Write out the listing in full, matching it word for word.

### Data provided
════════

When RuCoNi<sub>2</sub> [R-3m] is calculated with DFT-HSE06, the calculated E<sub>gap</sub> is 0.00 eV.

When an Au<sub>Pd</sub> center in ScPdNi<sub>2</sub> [P4/mmm] (substitution level 1/8) is calculated with DFT-PBEsol, the a is 3.790 Å, the c-axis lattice parameter is 3.716 Å, the mean dopant–neighbour distance over the 12 closest atoms is 2.681 Å and the volume change per atom is 0.497 %.

We ran DFT-HSE06 on a Cu<sub>Pd</sub> center (site 2 of 3) in Y<sub>2</sub>Pd<sub>4</sub>GaSn<sub>3</sub> [C222] (substitution level 1/12) and found that its N(E) within ~0.4 eV of E<sub>F</sub> is 0.390 states/eV per atom.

════════

### Response to this exercise
When RuCoNi<sub>2</sub> [R-3m] is calculated with DFT-HSE06, the calculated E<sub>gap</sub> is 0.00 eV.

When an Au<sub>Pd</sub> center in ScPdNi<sub>2</sub> [P4/mmm] (substitution level 1/8) is calculated with DFT-PBEsol, the a is 3.790 Å, the c-axis lattice parameter is 3.716 Å, the mean dopant–neighbour distance over the 12 closest atoms is 2.681 Å and the volume change per atom is 0.497 %.

We ran DFT-HSE06 on a Cu<sub>Pd</sub> center (site 2 of 3) in Y<sub>2</sub>Pd<sub>4</sub>GaSn<sub>3</sub> [C222] (substitution level 1/12) and found that its N(E) within ~0.4 eV of E<sub>F</sub> is 0.390 states/eV per atom.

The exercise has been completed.